Exercise objective
Your task is to copy every line of the entries that contains "Cmcm".

(Collected data entries)
==============================

{"compound": "Nb₄Ag₂O₁₁", "space_group": "R3c", "method": "r2SCAN shifted to the HSE06 gap", "long-wavelength limit of the optical refractive index n∞": 2.34, "high-frequency relative permittivity": 5.47, "RI at 589 nm": 2.43, "long-wavelength Δn": 0.059, "double refraction for 589 nm light": 0.081, "Abbe number (νd)": 19}
{"compound": "ScNiF₆", "space_group": "R3̄", "method": "r2SCAN+U shifted to the HSE06 gap", "long-wavelength limit of the optical refractive index n∞": 1.59, "high-frequency relative permittivity": 2.52, "RI at 589 nm": 1.62, "long-wavelength Δn": 0.006, "double refraction for 589 nm light": 0.008, "Abbe number (νd)": 20}
{"compound": "C₉H₁₁FN₂O₅", "space_group": "P2₁", "method": "r2SCAN+rVV10 shifted to the HSE06 gap", "long-wavelength limit of the optical refractive index n∞": 1.66, "high-frequency relative permittivity": 2.76, "RI at 589 nm": 1.69, "long-wavelength Δn": 0.269, "double refraction for 589 nm light": 0.305, "Abbe number (νd)": 32}
{"compound": "SnU₃K₂S₈", "space_group": "R3m", "method": "r2SCAN+rVV10 shifted to the HSE06 gap", "long-wavelength limit of the optical refractive index n∞": 2.36, "high-frequency relative permittivity": 5.58, "RI at 589 nm": 2.91, "long-wavelength Δn": 0.463, "double refraction for 589 nm light": 1.108, "photon energy hν at the 1 per micron onset of direct absorption [eV]": 2.33}
{"compound": "InVCl4", "space_group": "C2/c", "method": "r2SCAN+U+rVV10 shifted to the HSE06 gap", "long-wavelength limit of the optical refractive index n∞": 2.15, "high-frequency relative permittivity": 4.64, "RI at 589 nm": 2.11, "long-wavelength Δn": 0.359, "double refraction for 589 nm light": 0.392, "photon energy hν at the 1 per micron onset of direct absorption [eV]": 1.69}
{"compound": "SnHgNa₂Cl₆", "space_group": "R3", "method": "r2SCAN+rVV10 shifted to the HSE06 gap", "long-wavelength limit of the optical refractive index n∞": 1.97, "high-frequency relative permittivity": 3.89, "RI at 589 nm": 2.10, "long-wavelength Δn": 0.001, "double refraction for 589 nm light": 0.008, "Abbe number (νd)": 6.6}
{"compound": "cubic antiperovskite Ca₃SiO", "method": "r2SCAN shifted to the HSE06 gap", "long-wavelength limit of the optical refractive index n∞": 3.81, "high-frequency relative permittivity": 14.5, "RI at 589 nm": 3.21, "photon energy hν at the 1 per micron onset of direct absorption [eV]": 0.46, "theoretical onset–gap separation (E_onset − E_gap) [eV]": 0.00, "photon energy hν at the 10 per micron onset of direct absorption [eV]": 1.11}
{"compound": "C₃H₁₁N₁₁O₃", "space_group": "P1̄", "method": "r2SCAN+rVV10 shifted to the HSE06 gap", "long-wavelength limit of the optical refractive index n∞": 1.70, "high-frequency relative permittivity": 2.87, "RI at 589 nm": 1.73, "long-wavelength Δn": 0.223, "double refraction for 589 nm light": 0.267, "Abbe number (νd)": 25}
{"compound": "MnCa₅Se₆", "space_group": "C2/m", "method": "r2SCAN+rVV10 shifted to the HSE06 gap", "long-wavelength limit of the optical refractive index n∞": 2.29, "high-frequency relative permittivity": 5.26, "RI at 589 nm": 2.40, "long-wavelength Δn": 0.003, "double refraction for 589 nm light": 0.004, "Abbe number (νd)": 16}
{"compound": "MnZnTeSe", "space_group": "R3m", "method": "r2SCAN+rVV10 shifted to the HSE06 gap", "long-wavelength limit of the optical refractive index n∞": 2.55, "high-frequency relative permittivity": 6.50, "RI at 589 nm": 2.76, "long-wavelength Δn": 0.033, "double refraction for 589 nm light": 0.037, "photon energy hν at the 1 per micron onset of direct absorption [eV]": 2.81}
{"compound": "Ni₃Rb₂Se₄", "space_group": "Fmmm", "method": "r2SCAN+rVV10 shifted to the HSE06 gap", "long-wavelength limit of the optical refractive index n∞": 2.57, "high-frequency relative permittivity": 6.61, "RI at 589 nm": 3.01, "long-wavelength Δn": 0.109, "double refraction for 589 nm light": 0.096, "photon energy hν at the 1 per micron onset of direct absorption [eV]": 2.20}
{"compound": "ZrCuLiSeS₂", "space_group": "Cmcm", "method": "r2SCAN shifted to the HSE06 gap", "long-wavelength limit of the optical refractive index n∞": 3.00, "high-frequency relative permittivity": 8.98, "RI at 589 nm": 3.54, "long-wavelength Δn": 0.471, "double refraction for 589 nm light": 1.293, "photon energy hν at the 1 per micron onset of direct absorption [eV]": 0.95}
{"compound": "Mg3AsP", "space_group": "P21/m", "method": "r2SCAN+rVV10 shifted to the HSE06 gap", "long-wavelength limit of the optical refractive index n∞": 2.56, "high-frequency relative permittivity": 6.56, "RI at 589 nm": 2.82, "long-wavelength Δn": 0.044, "double refraction for 589 nm light": 0.066, "photon energy hν at the 1 per micron onset of direct absorption [eV]": 2.59}
{"compound": "Zn2HfF8", "space_group": "C2/m", "method": "r2SCAN shifted to the HSE06 gap", "long-wavelength limit of the optical refractive index n∞": 1.51, "high-frequency relative permittivity": 2.29, "RI at 589 nm": 1.52, "long-wavelength Δn": 0.020, "double refraction for 589 nm light": 0.021, "Abbe number (νd)": 87}
{"compound": "RbKAs2O6", "space_group": "C2/c", "method": "r2SCAN shifted to the HSE06 gap", "long-wavelength limit of the optical refractive index n∞": 1.64, "high-frequency relative permittivity": 2.69, "RI at 589 nm": 1.66, "long-wavelength Δn": 0.069, "double refraction for 589 nm light": 0.071, "Abbe number (νd)": 49}
{"compound": "MoW₂AlO₈", "space_group": "P2/c", "method": "r2SCAN+U shifted to the HSE06 gap", "long-wavelength limit of the optical refractive index n∞": 2.44, "high-frequency relative permittivity": 5.97, "RI at 589 nm": 2.47, "long-wavelength Δn": 0.123, "double refraction for 589 nm light": 0.288, "photon energy hν at the 1 per micron onset of direct absorption [eV]": 1.62}
{"compound": "TaCaO₂N", "space_group": "Pmc2₁", "method": "r2SCAN shifted to the HSE06 gap", "long-wavelength limit of the optical refractive index n∞": 2.40, "high-frequency relative permittivity": 5.75, "RI at 589 nm": 2.54, "long-wavelength Δn": 0.376, "double refraction for 589 nm light": 0.530, "photon energy hν at the 1 per micron onset of direct absorption [eV]": 2.95}
{"compound": "CuCrN₄H₁₂O₄", "space_group": "C2/c", "method": "r2SCAN+rVV10 shifted to the HSE06 gap", "long-wavelength limit of the optical refractive index n∞": 1.82, "high-frequency relative permittivity": 3.30, "RI at 589 nm": 1.87, "long-wavelength Δn": 0.047, "double refraction for 589 nm light": 0.062, "Abbe number (νd)": 20}
{"compound": "CrCaKF₆", "space_group": "P3̄1c", "method": "r2SCAN+U shifted to the HSE06 gap", "long-wavelength limit of the optical refractive index n∞": 1.41, "high-frequency relative permittivity": 1.99, "RI at 589 nm": 1.42, "long-wavelength Δn": 0.023, "double refraction for 589 nm light": 0.023, "Abbe number (νd)": 80}
{"compound": "C₁₆H₁₄N₄O₂", "space_group": "P1̄", "method": "r2SCAN+rVV10 shifted to the HSE06 gap", "long-wavelength limit of the optical refractive index n∞": 1.87, "high-frequency relative permittivity": 3.51, "RI at 589 nm": 2.11, "long-wavelength Δn": 0.412, "double refraction for 589 nm light": 0.594, "photon energy hν at the 1 per micron onset of direct absorption [eV]": 2.16}
{"compound": "AgSbF₆", "space_group": "Ia3̄", "method": "r2SCAN shifted to the HSE06 gap", "long-wavelength limit of the optical refractive index n∞": 1.54, "high-frequency relative permittivity": 2.36, "RI at 589 nm": 1.55, "Abbe number (νd)": 44, "photon energy hν at the 1 per micron onset of direct absorption [eV]": 4.21, "theoretical onset–gap separation (E_onset − E_gap) [eV]": 0.48}
{"compound": "Zr₂CrBa₃O₉", "space_group": "C2/m", "method": "r2SCAN+U shifted to the HSE06 gap", "long-wavelength limit of the optical refractive index n∞": 2.14, "high-frequency relative permittivity": 4.60, "RI at 589 nm": 2.23, "long-wavelength Δn": 0.091, "double refraction for 589 nm light": 0.144, "photon energy hν at the 1 per micron onset of direct absorption [eV]": 2.77}
{"compound": "orthorhombic-I ZrO2", "space_group": "Pbca", "method": "r2SCAN shifted to the HSE06 gap", "long-wavelength limit of the optical refractive index n∞": 2.15, "high-frequency relative permittivity": 4.64, "RI at 589 nm": 2.20, "long-wavelength Δn": 0.059, "double refraction for 589 nm light": 0.064, "Abbe number (νd)": 40, "experiment": "ZrO2 (baddeleyite, P21/c): size of the birefringence = 0.07 (greatest minus least index); ZrO2 (phase not stated): refractive index = 2.1 (at 633 nm), electronic permittivity = 4.8 (from refractive index squared)"}
{"compound": "CdBa₃Ge₂O₈", "space_group": "P3̄m1", "method": "r2SCAN shifted to the HSE06 gap", "long-wavelength limit of the optical refractive index n∞": 1.85, "high-frequency relative permittivity": 3.43, "RI at 589 nm": 1.88, "long-wavelength Δn": 0.064, "double refraction for 589 nm light": 0.068, "Abbe number (νd)": 42}
{"compound": "Ca2CrO3(PO4)", "space_group": "Cm", "method": "r2SCAN+U shifted to the HSE06 gap", "long-wavelength limit of the optical refractive index n∞": 1.79, "high-frequency relative permittivity": 3.19, "RI at 589 nm": 1.83, "long-wavelength Δn": 0.069, "double refraction for 589 nm light": 0.080, "photon energy hν at the 1 per micron onset of direct absorption [eV]": 2.53}
{"compound": "LiKCsI₃", "space_group": "Cmcm", "method": "r2SCAN+rVV10 shifted to the HSE06 gap", "long-wavelength limit of the optical refractive index n∞": 1.76, "high-frequency relative permittivity": 3.10, "RI at 589 nm": 1.80, "long-wavelength Δn": 0.004, "double refraction for 589 nm light": 0.004, "Abbe number (νd)": 27}
{"compound": "C₂H₁₀CdCl₄N₂", "space_group": "P2₁/c", "method": "r2SCAN+rVV10 shifted to the HSE06 gap", "long-wavelength limit of the optical refractive index n∞": 1.71, "high-frequency relative permittivity": 2.91, "RI at 589 nm": 1.73, "long-wavelength Δn": 0.019, "double refraction for 589 nm light": 0.020, "Abbe number (νd)": 42}
{"compound": "Rb2NaInF6", "space_group": "Fm-3m", "method": "r2SCAN shifted to the HSE06 gap", "long-wavelength limit of the optical refractive index n∞": 1.44, "high-frequency relative permittivity": 2.09, "RI at 589 nm": 1.45, "Abbe number (νd)": 95, "photon energy hν at the 1 per micron onset of direct absorption [eV]": 8.06, "theoretical onset–gap separation (E_onset − E_gap) [eV]": 0.28}
{"compound": "Bi2ZnZrO6", "space_group": "R3", "method": "r2SCAN shifted to the HSE06 gap", "long-wavelength limit of the optical refractive index n∞": 2.29, "high-frequency relative permittivity": 5.25, "RI at 589 nm": 2.37, "long-wavelength Δn": 0.063, "double refraction for 589 nm light": 0.077, "Abbe number (νd)": 22}
{"compound": "NaAsTeO₆", "space_group": "P3̄1c", "method": "r2SCAN shifted to the HSE06 gap", "long-wavelength limit of the optical refractive index n∞": 1.79, "high-frequency relative permittivity": 3.19, "RI at 589 nm": 1.81, "long-wavelength Δn": 0.097, "double refraction for 589 nm light": 0.104, "Abbe number (νd)": 45}
{"compound": "CdGaAsS", "space_group": "R3m", "method": "r2SCAN shifted to the HSE06 gap", "long-wavelength limit of the optical refractive index n∞": 2.81, "high-frequency relative permittivity": 7.90, "RI at 589 nm": 3.15, "long-wavelength Δn": 0.120, "double refraction for 589 nm light": 0.138, "photon energy hν at the 1 per micron onset of direct absorption [eV]": 1.45}
{"compound": "PmSmTb2N4", "space_group": "P2/m", "method": "r2SCAN shifted to the HSE06 gap", "long-wavelength limit of the optical refractive index n∞": 3.43, "high-frequency relative permittivity": 11.7, "RI at 589 nm": 2.78, "long-wavelength Δn": 0.017, "double refraction for 589 nm light": 0.008, "photon energy hν at the 1 per micron onset of direct absorption [eV]": 0.86}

==============================

Response
{"compound": "ZrCuLiSeS₂", "space_group": "Cmcm", "method": "r2SCAN shifted to the HSE06 gap", "long-wavelength limit of the optical refractive index n∞": 3.00, "high-frequency relative permittivity": 8.98, "RI at 589 nm": 3.54, "long-wavelength Δn": 0.471, "double refraction for 589 nm light": 1.293, "photon energy hν at the 1 per micron onset of direct absorption [eV]": 0.95}
{"compound": "LiKCsI₃", "space_group": "Cmcm", "method": "r2SCAN+rVV10 shifted to the HSE06 gap", "long-wavelength limit of the optical refractive index n∞": 1.76, "high-frequency relative permittivity": 3.10, "RI at 589 nm": 1.80, "long-wavelength Δn": 0.004, "double refraction for 589 nm light": 0.004, "Abbe number (νd)": 27}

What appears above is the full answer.